◆ **ACTION ITEM**: Below are some records; find each line that carries the word "atom" and copy it.

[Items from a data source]

*** Begin section ***

Hf3Ge2Sb4 (space group Pnma); ML-DFT-HSE06; predicted band gap Eg 0.00 eV
Pb₁₁ZnSn₄Te₁₆ (space group P1); ML-HSEsol; predicted band gap Eg 0.62 eV
Th2ZnGa4Cu3O14 (space group Pm); ML-DFT-HSE06; predicted band gap Eg 3.50 eV
SrSb₂AuS₄ (space group R3); ML-DFT-HSE06; predicted band gap Eg 0.87 eV
YGaW2O9 (space group R3m); ML-DFT-HSE06; predicted band gap Eg 5.55 eV
ScAsSe₃ (space group P2₁/m); ML-DD-RSH-CAM with spin-orbit coupling; predicted band gap Eg 1.16 eV
K₅Sr₄Pa₅Tc₄O₂₇ (space group P4/mmm); ML-DFT-HSE06; predicted band gap Eg 2.78 eV
BaEu₂F₈ (space group Amm2); ML-DFT-HSE06; predicted band gap Eg 4.88 eV
Sc3Br7Cl (space group Cm); ML-HSEsol; predicted band gap Eg 0.63 eV
Rb2MnHg3Sb3P (space group Cmc21); ML-DFT-HSE06; predicted band gap Eg 0.31 eV
NaCo₅S₈ (space group C2/m); ML-DFT-HSE06; predicted band gap Eg 1.07 eV
NaLiGa₂H₈ (space group Pmm2); ML-DFT-HSE06; predicted band gap Eg 5.72 eV
SrCaGaSb₂ (space group C2/m); ML-DFT-HSE06; predicted band gap Eg 0.00 eV
Nd₄PdO₇ (space group P1̄); ML-DFT-HSE06 (remark: 4f levels left out); predicted band gap Eg 2.61 eV
HfP₂Se₆ (space group R3); ML-DFT-HSE06; predicted band gap Eg 2.45 eV
NbPd₅₈Se₁₃ (space group Cmcm); ML-DFT-HSE06; predicted band gap Eg 0.00 eV
NaSr₁₂Ni₁₁Sc₁₂Se₃₆ (space group Imm2); ML-DFT-HSE06; predicted band gap Eg 0.77 eV
Hg2F5 (space group P-1); ML-DFT-HSE06; predicted band gap Eg 1.22 eV
KBiTeS (space group P21/c); ML-DFT-HSE06; predicted band gap Eg 1.70 eV
AuAlO₃ (space group P2/c); ML-PBE0; predicted band gap Eg 3.72 eV
Cs₃Sr₂PaPoPbO₉ (space group Cm); ML-DFT-HSE06; predicted band gap Eg 3.04 eV
Ni₂CrSe₄ (space group Imma); ML-DFT-HSE06; predicted band gap Eg 0.00 eV
Cs₃H₉SBr (space group P2₁/m); ML-DFT-HSE06; predicted band gap Eg 5.02 eV
Ca₁₆Cd₁₆PdPtO₃₂ (space group C2); ML-DFT-HSE06; predicted band gap Eg 1.85 eV
Li2PaMo2O10 (space group P-1); ML-DFT-HSE06; predicted band gap Eg 3.39 eV
InTa₃(PO₄)₆ (space group Pc); ML-DFT-HSE06; predicted band gap Eg 5.36 eV
Ba2SrCa3Te3O3 (space group C2); ML-DFT-HSE06; predicted band gap Eg 2.76 eV
SrGa₂Te₂Se₂ (space group P3); ML-DFT-HSE06; predicted band gap Eg 2.26 eV
ordered K₀.₃₇₅Rb₀.₆₂₅Br (space group R3̄m); ML-DFT-HSE06; predicted band gap Eg 5.59 eV
W2MoSe4S2 (space group Cmc21); ML-DFT-HSE06; predicted band gap Eg 1.33 eV
La2Ti2SiO9 (space group P21/c); ML-DFT-HSE06; predicted band gap Eg 4.55 eV
LiNbMg7Sn3O16 (space group P2); ML-DFT-HSE06; predicted band gap Eg 5.03 eV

A fitted model's guesses for real and hypothetical materials.

- a-La₂O₃–B₂O₃–Al₂O₃–SiO₂ (28.8 mol% La₂O₃, 25.4 mol% B₂O₃, 15.3 mol% Al₂O₃, 30.5 mol% SiO₂): ML-r2SCAN+rVV10 (remark: a learned potential made the glass) mass density (ρ) 4.14 g cm⁻³
- Au(K) alloy at 550 K: ML-r2SCAN grain boundary segregation free energy -0.98 eV
- RbTl₂F₃ (Pmc2₁, no. 26), evaluated at temperature T = 300 K: ML-r2SCAN lattice thermal conductivity without isotope scattering 0.60 W/(m K)
- BaSr₂GaO₄F (I4/mcm, no. 140), Ga vacancy (V_Ga): ML-r2SCAN with HSE06 band edges (remark: further charges may be stable) E(+1/0) - E_VBM 1.59 eV
- film of orthorhombic LiC(011) on rhombohedral Bi₂Te₃(0001): ML-r2SCAN+rVV10 (remark: this method failed a lab check) ideal work of separation 0.22 J/m^2
- TbAsO₄ (I4₁/amd, no. 141): ML-r2SCAN average electron effective mass 0.48 m_0
- tetragonal ScVO₄(101)/trigonal Mg₄Ta₂O₉(0001): ML-r2SCAN+rVV10 with HSE06 band edges valence band offset E_v(ScVO₄) − E_v(Mg₄Ta₂O₉) -0.21 eV
- Ni₄MnRe₂As₄WO₂₆ (P3, no. 143): ML-r2SCAN+U+rVV10 enthalpy of formation -1.54 eV per atom
- a-Ge₁₇Te₃₁Se₅₂ (at.%): ML-r2SCAN+rVV10 (remark: a learned potential made the glass) energy of formation from the elements -0.06 eV per atom
- Au(001)–CaWO₄(112) interface: ML-r2SCAN+rVV10 with HSE06 band edges n-type Schottky barrier height 1.97 eV
- Si₀.₇₅Ge₀.₂₅–Si₀.₃₇₅Ge₀.₆₂₅ heterointerface on Si(001): ML-HSE06 + spin-orbit coupling (remark: this method failed a lab check) conduction band offset E_c(Si₀.₃₇₅Ge₀.₆₂₅) − E_c(Si₀.₇₅Ge₀.₂₅) 0.15 eV
- NaFe₂GeN (Cmcm, no. 63), (0 2 1) face: ML-r2SCAN surface formation energy 1.18 J/m^2
- La₂Hg₃W₃SeO₁₈ (P3₁, no. 144): ML-r2SCAN effective mass of holes 6.0 m_0
- a-La₀.₈₆Zr₀.₁₄O₁.₄₃N₀.₀₉: ML-r2SCAN+rVV10 (remark: a learned potential made the glass) energy of formation from the elements -3.53 eV per atom
- Ba₃CdNi₄O₁₁ (Cmc2₁, no. 36): ML-r2SCAN+U (remark: without LO-TO splitting) ω_max(Γ) 690 1/cm
- NiGd2SnO6 (R3), (11-20) surface: ML-r2SCAN+U surface formation energy 1.40 J/m^2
{"formula": "CaGe2 on AlGaAs2(001)", "xc": "ML-r²SCAN with HSE06 band edges", "remark": "this method failed a lab check", "electron barrier [eV]": 0.71}
{"formula": "Ti₃NbSe₈", "sg": "R-3m, no. 166", "xc": "ML-HSE06", "estimated band gap [eV]": 0.00}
Estimates, from a fitted model

For each compound: ML-estimated incompressibility [gigapascals]; ML-estimated highest phonon frequency [cm⁻¹]; ML-estimated Debye temperature Θ_D [K]; ML-estimated tensile modulus [gigapascals]; ML-estimated melting temperature T_m [K]
Mg3Sb1.97Te0.03 39.1 250 230 40 1300
CuSn2Pt 109 213 230 110 1100
Cr2Ga2N 137 551 430 190 1300
Cs2ZrSi2N2O12 50 1468 360 69 1100
DyV3Cu3O12 88 951 410 100 1500
PrCrP3 111 437 390 150 1500
K4MgPdRhF13 35.0 615 300 48 880
Yb0.7Y0.3Te 46.9 153 190 67 1900
NdMn4Ge12 96 283 380 150 1200
Nd2Mg3Mo3O15 79 930 380 100 1500
Bi2Br8O15 28.1 773 200 38 540
Sc0.67Zr0.4F3.33 62 618 420 100 1600
Nd2Si2S7 49.3 570 290 63 1400
Ir2C 325 612 340 330 2000
Y2FeTe4 41.4 205 200 54 1500
Ti2.86N3.5O0.5 263 739 740 350 2200
Mg2CuIr2C10 112 1811 360 110 1400
EuRe2S8Sb2 43.8 403 230 61 1200
Al4SiO4 114 804 630 160 1700
Ni2Mo3C0.3N0.7 343 602 520 360 1700
ErO3Os 198 645 360 190 1900
Cr3ErRh6Te12 73 252 210 90 1300
AsMnPb 46.3 200 190 61 960
Cr0.95Fe0.05 170 335 610 280 2000
Li3Ta3Ti2S13 52 441 300 71 1300
NdPdC2 130 1283 370 160 1800
K2Rb2Cr2S5 26.3 415 220 35 1200
Ca2C (Fm-3m) 55 322 410 71 1600
ErScO3 177 663 510 230 2400
BaYbGe4N7 146 901 480 210 2000
HoMgSiAsP2 72 461 340 100 1600
Mo3Sb5.67Te1.33 111 265 280 150 1500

At the ML-DFT-r2SCAN level, the In impurity in Al at T = 450 K shows a grain-boundary segregation free energy ΔG_seg of -0.52 eV.

According to ML-DFT-r2SCAN, the O impurity in Au at T = 750 K has a grain-boundary segregation free energy ΔG_seg of -0.35 eV.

A fitted model's guesses for possibly hypothetical materials (not first-principles results):

compound	symmetry	system	functional	remark	result
VW5Mo6	Immm	-	ML-r2SCAN, from the Fermi surface	-	average unscreened plasma frequency 6.90 eV
C8H9BO5	No. 100	-	ML-r2SCAN	-	E_form -0.58 eV atom⁻¹
HgxCd1−xTe (x = 0.6875)/Hg0.25Cd0.75S0.0625Te0.9375 heterojunction grown on CdTe(001)	-	-	ML-HSE06 + SOC	this method failed a lab check	electron barrier from Hg0.6875Cd0.3125Te into Hg0.25Cd0.75S0.0625Te0.9375 0.43 eV
Al0.375Ga0.625As/MgS on Ge(110)	-	-	ML-HSE06 + SOC	this method failed a lab check	hole barrier from Al0.375Ga0.625As into MgS 2.49 eV
InSb covered by HfO1.71N0.19	-	-	ML-r2SCAN with hybrid band edges	a learned potential made the glass; this method failed a lab check	CBO (Hf1O1.71N0.19 relative to InSb) 3.01 eV
Fe–Ti–P metallic glass (69 at.% Fe, 11 at.% Ti and 20 at.% P)	-	-	ML-r2SCAN	a learned potential made the glass	formation energy -0.22 eV atom⁻¹
amorphous Si44N18C38 at 2.590 g/cm³	-	-	ML-r2SCAN+rVV10	a learned potential made the glass	formation energy -0.05 eV atom⁻¹
La3Rh7P2	No. 65	-	ML-r2SCAN	-	estimated band-gap energy 0.00 eV
a-Si-Mg-B-O-N (cation ratio Si:Mg:B = 51:30:19, N/(N+O) = 0.06)	-	-	ML-r2SCAN+rVV10	a learned potential made the glass	mass density ρ_m 2.50 g cm⁻³
SrRb2O2	No. 141	-	ML-r2SCAN	-	optical permittivity ε_opt 3.10
Er2InS	No. 63	-	ML-r2SCAN	-	bulk modulus K 81 GPa
Ca2HfO4	Imma	at 300 K	ML-r2SCAN	-	κ_lat without phonon-isotope scattering 10.1 W/(m K)
Cs3NaLi2In6S12	C2	-	ML-r2SCAN	-	bulk modulus K 25.7 GPa
Ag2MnGeS4	No. 33	-	ML-r2SCAN+rVV10	-	κ_L (avg., isotopically pure, 300 K, r2SCAN-BTE) 0.58 W/(m K)
ZnGa2Se4 (zinc gallium selenide)	No. 82	(1 0 1) surface	ML-RPBE	-	RPBE-calculated hydrogen adsorption energy ΔE_H* 0.73 eV
GaAs1−xSbx (x = 0.8125)/AlxGa1−xSb (x = 0.1875) heterojunction grown on InAs(001)	-	-	ML-HSE06 + SOC	this method failed a lab check	hole barrier from GaAs0.1875Sb0.8125 into Al0.1875Ga0.8125Sb 0.03 eV
K7SrLu2B15O30	No. 155	-	ML-r2SCAN	-	m_e* 0.62 m_e
AgGaGeF6	No. 5	-	ML-r2SCAN	-	estimated band-gap energy 3.32 eV
NbS/GaN(0001)	-	-	ML-r2SCAN	-	interface energy per unit area 0.95 J/m2
CaAu5/ZnO(0001)	-	-	ML-r2SCAN with HSE06 band edges	this method failed a lab check	Schottky barrier height for electrons -0.16 eV
GaIr2O6	No. 150	(10-10) surface	ML-RPBE	-	RPBE-calculated oxygen adsorption energy ΔE_O* 2.07 eV
Cr2CaCl8	No. 102	-	ML-r2SCAN+U+rVV10	-	m_e* 4.6 m_e
CuSi2AsP4	Cc	-	ML-r2SCAN	-	optical permittivity ε_opt 13.9
Co2O(PO4)	No. 141	-	ML-r2SCAN	-	free-carrier plasma frequency 1.09 eV
GaTi6N3	No. 11	-	ML-HSE06	-	estimated band-gap energy 0.00 eV
Na5MnHf2F15	Cmcm	-	ML-HSE06	-	estimated band-gap energy 5.78 eV
Si1−xGex (x = 0.84375)/MgS1−xSex (x = 0.0625) heterojunction grown on GaAs(001)	-	-	ML-HSE06 + SOC	this method failed a lab check	electron barrier from Si0.15625Ge0.84375 into MgS0.9375Se0.0625 0.41 eV
Pb3W2O9	R-3m	-	ML-GW (G0W0@r2SCAN)	-	estimated band-gap energy 3.77 eV
KCaWReO8	I41/a	-	ML-r2SCAN	-	m_h* 7.1 m_e
LaRh2SnCd	No. 129	-	ML-r2SCAN	-	modulus of elasticity in shear 25.9 GPa
AlRuGe	No. 129	(0 0 1) surface	ML-r2SCAN	-	work function Φ 4.49 eV
Bi2MnAcO8	No. 65	-	ML-r2SCAN	-	free-carrier plasma frequency 1.88 eV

*** End section ***

◆ **TASK ANSWER**:
- Ni₄MnRe₂As₄WO₂₆ (P3, no. 143): ML-r2SCAN+U+rVV10 enthalpy of formation -1.54 eV per atom
- a-Ge₁₇Te₃₁Se₅₂ (at.%): ML-r2SCAN+rVV10 (remark: a learned potential made the glass) energy of formation from the elements -0.06 eV per atom
- a-La₀.₈₆Zr₀.₁₄O₁.₄₃N₀.₀₉: ML-r2SCAN+rVV10 (remark: a learned potential made the glass) energy of formation from the elements -3.53 eV per atom
C8H9BO5	No. 100	-	ML-r2SCAN	-	E_form -0.58 eV atom⁻¹
Fe–Ti–P metallic glass (69 at.% Fe, 11 at.% Ti and 20 at.% P)	-	-	ML-r2SCAN	a learned potential made the glass	formation energy -0.22 eV atom⁻¹
amorphous Si44N18C38 at 2.590 g/cm³	-	-	ML-r2SCAN+rVV10	a learned potential made the glass	formation energy -0.05 eV atom⁻¹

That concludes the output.